From the entries below, copy exactly the lines from the one that contains "W 5.377 0.085 11.671" through the one that contains "H 7.341 3.951 16.478", both included, and only those.
------------------------------
Relaxed structures from a DFT study of EtI adsorbed on W(110), with half a layer of O in threefold hollows (2×1)

They can include metastable forms and reference structures, such as a clean host or a free molecule. Learned potentials proposed many of the starting structures, and made any amorphous part.

A slab (C2H5IO8W64), relaxed in r2SCAN+rVV10 with the first 32 atoms held:
80
Lattice="10.9511 0 0 -3.6504 10.3248 0 0 0 29" pbc="T T F"
W 0.913 1.291 5
W 3.65 1.291 5
W 6.388 1.291 5
W 9.126 1.291 5
W 0 3.872 5
W 2.738 3.872 5
W 5.476 3.872 5
W 8.213 3.872 5
W -0.913 6.453 5
W 1.825 6.453 5
W 4.563 6.453 5
W 7.301 6.453 5
W -1.825 9.034 5
W 0.913 9.034 5
W 3.65 9.034 5
W 6.388 9.034 5
W 0 0 7.235
W 2.738 0 7.235
W 5.476 0 7.235
W 8.213 0 7.235
W -0.913 2.581 7.235
W 1.825 2.581 7.235
W 4.563 2.581 7.235
W 7.301 2.581 7.235
W -1.825 5.162 7.235
W 0.913 5.162 7.235
W 3.65 5.162 7.235
W 6.388 5.162 7.235
W -2.738 7.744 7.235
W 0 7.744 7.235
W 2.738 7.744 7.235
W 5.476 7.744 7.235
W 0.904 1.301 9.495
W 3.633 1.302 9.46
W 6.375 1.3 9.5
W 9.104 1.299 9.454
W -0.009 3.88 9.495
W 2.72 3.89 9.476
W 5.456 3.889 9.508
W 8.195 3.878 9.45
W -0.914 6.457 9.497
W 1.813 6.459 9.479
W 4.558 6.467 9.502
W 7.285 6.464 9.455
W -1.834 9.043 9.497
W 0.895 9.045 9.456
W 3.643 9.047 9.494
W 6.373 9.054 9.455
W 9.927 2.655 11.644
W 2.644 7.851 11.65
W 5.377 0.085 11.671
W 10.852 0.082 11.661
W 1.825 2.546 11.702
W 7.311 2.551 11.712
W 4.465 2.662 11.669
W 6.416 5.135 11.704
W 3.552 5.231 11.736
W 9.025 5.246 11.654
W 0.014 7.724 11.716
W 5.495 7.717 11.702
W 8.123 7.83 11.652
W -0.896 10.3 11.712
W 4.574 10.299 11.714
W 0.92 5.145 11.765
O 1.342 0.902 12.861
O 6.805 0.902 12.866
O 0.388 3.427 12.865
O 5.907 3.482 12.865
O -0.536 6.083 12.864
O 5.103 6.098 12.876
O 4.096 8.648 12.863
O -1.401 8.654 12.858
I 2.386 5.5 14.388
H 3.748 2.507 14.491
H 1.335 3.103 14.949
C 3.428 2.775 15.502
C 2.158 3.57 15.487
H 3.244 1.835 16.034
H 4.248 3.298 15.994
H 1.834 3.927 16.463

A slab (C2H5IO8W64), relaxed in r2SCAN+rVV10 with the first 32 atoms held:
80
Lattice="10.9511 0 0 -3.6504 10.3248 0 0 0 29" pbc="T T F"
W 0.913 1.291 5
W 3.65 1.291 5
W 6.388 1.291 5
W 9.126 1.291 5
W 0 3.872 5
W 2.738 3.872 5
W 5.476 3.872 5
W 8.213 3.872 5
W -0.913 6.453 5
W 1.825 6.453 5
W 4.563 6.453 5
W 7.301 6.453 5
W -1.825 9.034 5
W 0.913 9.034 5
W 3.65 9.034 5
W 6.388 9.034 5
W 0 0 7.235
W 2.738 0 7.235
W 5.476 0 7.235
W 8.213 0 7.235
W -0.913 2.581 7.235
W 1.825 2.581 7.235
W 4.563 2.581 7.235
W 7.301 2.581 7.235
W -1.825 5.162 7.235
W 0.913 5.162 7.235
W 3.65 5.162 7.235
W 6.388 5.162 7.235
W -2.738 7.744 7.235
W 0 7.744 7.235
W 2.738 7.744 7.235
W 5.476 7.744 7.235
W 0.899 1.3 9.5
W 3.629 1.299 9.454
W 6.38 1.301 9.495
W 9.109 1.302 9.46
W -0.02 3.889 9.508
W 2.72 3.878 9.45
W 5.466 3.88 9.495
W 8.196 3.891 9.476
W -0.917 6.467 9.502
W 1.81 6.464 9.455
W 4.562 6.457 9.497
W 7.288 6.459 9.479
W -1.833 9.047 9.494
W 3.642 9.043 9.497
W 6.371 9.045 9.456
W 0.897 9.054 9.455
W 4.452 2.656 11.645
W 8.119 7.852 11.65
W 5.376 0.082 11.662
W 10.853 0.085 11.671
W 7.3 2.546 11.702
W 1.836 2.551 11.712
W 9.941 2.662 11.669
W 0.941 5.135 11.704
W 3.55 5.246 11.654
W 9.029 5.231 11.736
W 0.019 7.717 11.702
W 5.49 7.725 11.716
W 2.648 7.83 11.652
W -0.902 10.299 11.714
W 4.58 10.3 11.711
W 6.395 5.145 11.765
O 1.329 0.902 12.866
O 6.818 0.902 12.861
O 5.864 3.427 12.866
O 0.432 3.482 12.865
O -0.372 6.098 12.876
O 4.939 6.083 12.863
O -1.379 8.648 12.863
O 4.074 8.654 12.858
I 7.86 5.508 14.384
H 9.164 2.485 14.456
H 6.781 3.132 14.982
C 8.882 2.764 15.476
C 7.627 3.584 15.495
H 9.727 3.274 15.938
H 8.697 1.831 16.019
H 7.341 3.951 16.478

A slab (C2H5IO8W64), relaxed in r2SCAN+rVV10 with the first 32 atoms held:
80
Lattice="10.9511 0 0 -3.6504 10.3248 0 0 0 29" pbc="T T F"
W 0.913 1.291 5
W 3.65 1.291 5
W 6.388 1.291 5
W 9.126 1.291 5
W 0 3.872 5
W 2.738 3.872 5
W 5.476 3.872 5
W 8.213 3.872 5
W -0.913 6.453 5
W 1.825 6.453 5
W 4.563 6.453 5
W 7.301 6.453 5
W -1.825 9.034 5
W 0.913 9.034 5
W 3.65 9.034 5
W 6.388 9.034 5
W 0 0 7.235
W 2.738 0 7.235
W 5.476 0 7.235
W 8.213 0 7.235
W -0.913 2.581 7.235
W 1.825 2.581 7.235
W 4.563 2.581 7.235
W 7.301 2.581 7.235
W -1.825 5.162 7.235
W 0.913 5.162 7.235
W 3.65 5.162 7.235
W 6.388 5.162 7.235
W -2.738 7.744 7.235
W 0 7.744 7.235
W 2.738 7.744 7.235
W 5.476 7.744 7.235
W 0.905 1.303 9.493
W 3.636 1.311 9.452
W 6.379 1.299 9.497
W 9.108 1.302 9.455
W -0.014 3.883 9.501
W 2.716 3.883 9.457
W 5.466 3.882 9.494
W 8.194 3.883 9.46
W -0.932 6.472 9.51
W 1.807 6.462 9.457
W 4.556 6.461 9.499
W 7.287 6.469 9.474
W -1.83 9.047 9.501
W 0.896 9.046 9.456
W 3.647 9.04 9.496
W 6.379 9.039 9.473
W 10.857 0.097 11.64
W 5.386 0.084 11.655
W 1.835 2.559 11.713
W 7.317 2.552 11.713
W 4.461 2.664 11.657
W 9.938 2.666 11.666
W 0.918 5.135 11.717
W 6.389 5.124 11.706
W 3.538 5.232 11.655
W 9.024 5.236 11.668
W 0.019 7.719 11.709
W 5.475 7.721 11.73
W 2.629 7.829 11.658
W -0.892 10.304 11.696
W 4.58 10.299 11.711
W 8.101 7.809 11.752
O 1.35 0.902 12.86
O 6.815 0.904 12.86
O 0.416 3.482 12.867
O 5.898 3.477 12.856
O 4.957 6.03 12.855
O -0.492 6.065 12.867
O -1.294 8.703 12.884
O 4.064 8.652 12.863
H 9.863 0.305 14.514
I 7.223 7.55 14.547
H -2.363 9.802 14.832
C 10.255 0.094 15.513
C -3.182 9.471 15.466
H -0.35 1.047 15.927
H 5.789 10.046 16.132
H -2.815 9.164 16.443

A slab (C2H5IO8W64), relaxed in r2SCAN+rVV10 with the first 32 atoms held:
80
Lattice="10.9511 0 0 -3.6504 10.3248 0 0 0 29" pbc="T T F"
W 0.913 1.291 5
W 3.65 1.291 5
W 6.388 1.291 5
W 9.126 1.291 5
W 0 3.872 5
W 2.738 3.872 5
W 5.476 3.872 5
W 8.213 3.872 5
W -0.913 6.453 5
W 1.825 6.453 5
W 4.563 6.453 5
W 7.301 6.453 5
W -1.825 9.034 5
W 0.913 9.034 5
W 3.65 9.034 5
W 6.388 9.034 5
W 0 0 7.235
W 2.738 0 7.235
W 5.476 0 7.235
W 8.213 0 7.235
W -0.913 2.581 7.235
W 1.825 2.581 7.235
W 4.563 2.581 7.235
W 7.301 2.581 7.235
W -1.825 5.162 7.235
W 0.913 5.162 7.235
W 3.65 5.162 7.235
W 6.388 5.162 7.235
W -2.738 7.744 7.235
W 0 7.744 7.235
W 2.738 7.744 7.235
W 5.476 7.744 7.235
W 0.897 1.302 9.5
W 3.628 1.3 9.454
W 6.379 1.3 9.493
W 9.107 1.302 9.461
W -0.02 3.89 9.51
W 2.719 3.88 9.455
W 5.468 3.879 9.498
W 8.199 3.888 9.477
W -0.916 6.466 9.5
W 1.81 6.464 9.456
W 4.562 6.458 9.498
W 7.29 6.457 9.475
W -1.833 9.047 9.492
W 3.642 9.042 9.497
W 6.37 9.045 9.456
W 0.898 9.054 9.452
W 4.449 2.65 11.648
W 8.122 7.844 11.638
W 5.374 0.082 11.657
W 10.85 0.086 11.668
W 7.301 2.542 11.709
W 1.83 2.553 11.715
W 9.938 2.658 11.674
W 0.934 5.138 11.708
W 6.393 5.141 11.745
W 3.545 5.249 11.658
W 9.019 5.233 11.746
W 0.02 7.722 11.696
W 5.493 7.719 11.717
W 2.65 7.827 11.655
W -0.903 10.303 11.711
W 4.579 10.296 11.713
O 1.33 0.901 12.867
O 6.81 0.893 12.856
O 5.857 3.434 12.852
O 0.423 3.485 12.869
O -0.378 6.117 12.882
O 4.969 6.073 12.868
O -1.387 8.648 12.856
O 4.076 8.648 12.86
I 8.044 5.024 14.495
H 7.668 7.66 14.512
H -0.822 7.418 15.081
C 8.022 7.054 15.348
C -1.576 7.454 15.866
H 7.248 6.982 16.11
H -1.639 8.486 16.224
H -1.258 6.823 16.697

A slab (C2H5IO8W64), relaxed in rev-vdW-DF2 with the first 32 atoms held:
80
Lattice="10.9873 0 0 -3.6624 10.3589 0 0 0 29.0957" pbc="T T F"
W 0.916 1.295 5.017
W 3.662 1.295 5.017
W 6.409 1.295 5.017
W 9.156 1.295 5.017
W 0 3.885 5.017
W 2.747 3.885 5.017
W 5.494 3.885 5.017
W 8.24 3.885 5.017
W -0.916 6.474 5.017
W 1.831 6.474 5.017
W 4.578 6.474 5.017
W 7.325 6.474 5.017
W -1.831 9.064 5.017
W 0.916 9.064 5.017
W 3.662 9.064 5.017
W 6.409 9.064 5.017
W 0 0 7.259
W 2.747 0 7.259
W 5.494 0 7.259
W 8.24 0 7.259
W -0.916 2.59 7.259
W 1.831 2.59 7.259
W 4.578 2.59 7.259
W 7.325 2.59 7.259
W -1.831 5.179 7.259
W 0.916 5.179 7.259
W 3.662 5.179 7.259
W 6.409 5.179 7.259
W -2.747 7.77 7.259
W 0 7.77 7.259
W 2.747 7.77 7.259
W 5.494 7.77 7.259
W 0.901 1.305 9.529
W 3.64 1.306 9.482
W 6.4 1.305 9.524
W 9.138 1.308 9.489
W -0.021 3.902 9.537
W 2.727 3.892 9.479
W 5.484 3.893 9.525
W 8.222 3.904 9.503
W -0.922 6.488 9.531
W 1.814 6.487 9.484
W 4.576 6.478 9.527
W 7.312 6.482 9.508
W -1.839 9.077 9.523
W 0.899 9.086 9.482
W 3.653 9.073 9.526
W 6.391 9.077 9.486
W 5.389 0.089 11.698
W 10.883 0.092 11.709
W 1.835 2.564 11.744
W 7.318 2.56 11.734
W 4.461 2.67 11.683
W 9.968 2.676 11.706
W 0.938 5.156 11.736
W 3.555 5.269 11.691
W 0.013 7.747 11.734
W 5.503 7.754 11.748
W 2.651 7.863 11.689
W 8.143 7.884 11.687
W -0.911 10.337 11.745
W 4.588 10.338 11.744
W 6.408 5.165 11.795
W 9.055 5.254 11.77
O 1.337 0.909 12.911
O 6.841 0.909 12.905
O 5.883 3.445 12.909
O 0.435 3.498 12.909
O -0.376 6.122 12.919
O 4.954 6.106 12.908
O -1.381 8.682 12.908
O 4.09 8.686 12.902
I 7.88 5.554 14.424
H 9.177 2.517 14.524
H 6.776 3.174 15.047
C 8.885 2.798 15.55
C 7.632 3.627 15.562
H 9.736 3.305 16.024
H 8.692 1.856 16.093
H 7.344 4.01 16.548

A slab (C2H5IO8W64), relaxed in vdW-DF2 with the first 32 atoms held:
80
Lattice="11.2424 0 0 -3.7475 10.5994 0 0 0 29.7714" pbc="T T F"
W 0.937 1.325 5.133
W 3.747 1.325 5.133
W 6.558 1.325 5.133
W 9.369 1.325 5.133
W 0 3.975 5.133
W 2.811 3.975 5.133
W 5.622 3.975 5.133
W 8.431 3.975 5.133
W -0.937 6.625 5.133
W 1.873 6.625 5.133
W 4.684 6.625 5.133
W 7.495 6.625 5.133
W -1.874 9.274 5.133
W 0.937 9.274 5.133
W 3.747 9.274 5.133
W 6.558 9.274 5.133
W 0 0 7.428
W 2.811 0 7.428
W 5.622 0 7.428
W 8.431 0 7.428
W -0.937 2.65 7.428
W 1.873 2.65 7.428
W 4.684 2.65 7.428
W 7.495 2.65 7.428
W -1.874 5.299 7.428
W 0.937 5.299 7.428
W 3.747 5.299 7.428
W 6.558 5.299 7.428
W -2.811 7.95 7.428
W 0 7.95 7.428
W 2.811 7.95 7.428
W 5.622 7.95 7.428
W 3.727 1.339 9.711
W 9.35 1.337 9.71
W 2.791 3.987 9.71
W 5.614 3.984 9.75
W 8.416 3.99 9.714
W 1.855 6.638 9.71
W 7.48 6.637 9.712
W 0.919 9.292 9.708
W 6.539 9.287 9.71
W 0.926 1.335 9.755
W 6.551 1.335 9.752
W -0.012 3.988 9.758
W -0.946 6.633 9.759
W 4.678 6.634 9.752
W -1.881 9.286 9.753
W 3.739 9.284 9.754
W 5.505 0.093 11.974
W 11.126 0.091 11.978
W 1.899 2.618 12.028
W 7.519 2.615 12.015
W 4.561 2.735 11.972
W 10.189 2.735 11.974
W 0.967 5.268 12.022
W 6.572 5.268 12.009
W 3.623 5.393 11.972
W 9.237 5.376 12.009
W 0.032 7.922 12.021
W 5.651 7.918 12.026
W 2.7 8.042 11.971
W 8.318 8.045 11.968
W -0.908 10.571 12.027
W 4.714 10.568 12.027
O 1.373 0.921 13.185
O 7 0.923 13.185
O 0.437 3.572 13.185
O 6.061 3.568 13.176
O -0.451 6.246 13.187
O 5.132 6.214 13.187
O -1.431 8.872 13.179
O 4.189 8.87 13.184
H 5.967 4.86 15.431
H 6.925 2.514 15.525
I 8.629 5.372 15.486
C 6.657 4.56 16.213
C 6.708 3.058 16.443
H 5.722 2.733 16.797
H 6.489 5.137 17.118
H 7.445 2.788 17.201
------------------------------
# The completed task:
W 5.377 0.085 11.671
W 10.852 0.082 11.661
W 1.825 2.546 11.702
W 7.311 2.551 11.712
W 4.465 2.662 11.669
W 6.416 5.135 11.704
W 3.552 5.231 11.736
W 9.025 5.246 11.654
W 0.014 7.724 11.716
W 5.495 7.717 11.702
W 8.123 7.83 11.652
W -0.896 10.3 11.712
W 4.574 10.299 11.714
W 0.92 5.145 11.765
O 1.342 0.902 12.861
O 6.805 0.902 12.866
O 0.388 3.427 12.865
O 5.907 3.482 12.865
O -0.536 6.083 12.864
O 5.103 6.098 12.876
O 4.096 8.648 12.863
O -1.401 8.654 12.858
I 2.386 5.5 14.388
H 3.748 2.507 14.491
H 1.335 3.103 14.949
C 3.428 2.775 15.502
C 2.158 3.57 15.487
H 3.244 1.835 16.034
H 4.248 3.298 15.994
H 1.834 3.927 16.463

A slab (C2H5IO8W64), relaxed in r2SCAN+rVV10 with the first 32 atoms held:
80
Lattice="10.9511 0 0 -3.6504 10.3248 0 0 0 29" pbc="T T F"
W 0.913 1.291 5
W 3.65 1.291 5
W 6.388 1.291 5
W 9.126 1.291 5
W 0 3.872 5
W 2.738 3.872 5
W 5.476 3.872 5
W 8.213 3.872 5
W -0.913 6.453 5
W 1.825 6.453 5
W 4.563 6.453 5
W 7.301 6.453 5
W -1.825 9.034 5
W 0.913 9.034 5
W 3.65 9.034 5
W 6.388 9.034 5
W 0 0 7.235
W 2.738 0 7.235
W 5.476 0 7.235
W 8.213 0 7.235
W -0.913 2.581 7.235
W 1.825 2.581 7.235
W 4.563 2.581 7.235
W 7.301 2.581 7.235
W -1.825 5.162 7.235
W 0.913 5.162 7.235
W 3.65 5.162 7.235
W 6.388 5.162 7.235
W -2.738 7.744 7.235
W 0 7.744 7.235
W 2.738 7.744 7.235
W 5.476 7.744 7.235
W 0.899 1.3 9.5
W 3.629 1.299 9.454
W 6.38 1.301 9.495
W 9.109 1.302 9.46
W -0.02 3.889 9.508
W 2.72 3.878 9.45
W 5.466 3.88 9.495
W 8.196 3.891 9.476
W -0.917 6.467 9.502
W 1.81 6.464 9.455
W 4.562 6.457 9.497
W 7.288 6.459 9.479
W -1.833 9.047 9.494
W 3.642 9.043 9.497
W 6.371 9.045 9.456
W 0.897 9.054 9.455
W 4.452 2.656 11.645
W 8.119 7.852 11.65
W 5.376 0.082 11.662
W 10.853 0.085 11.671
W 7.3 2.546 11.702
W 1.836 2.551 11.712
W 9.941 2.662 11.669
W 0.941 5.135 11.704
W 3.55 5.246 11.654
W 9.029 5.231 11.736
W 0.019 7.717 11.702
W 5.49 7.725 11.716
W 2.648 7.83 11.652
W -0.902 10.299 11.714
W 4.58 10.3 11.711
W 6.395 5.145 11.765
O 1.329 0.902 12.866
O 6.818 0.902 12.861
O 5.864 3.427 12.866
O 0.432 3.482 12.865
O -0.372 6.098 12.876
O 4.939 6.083 12.863
O -1.379 8.648 12.863
O 4.074 8.654 12.858
I 7.86 5.508 14.384
H 9.164 2.485 14.456
H 6.781 3.132 14.982
C 8.882 2.764 15.476
C 7.627 3.584 15.495
H 9.727 3.274 15.938
H 8.697 1.831 16.019
H 7.341 3.951 16.478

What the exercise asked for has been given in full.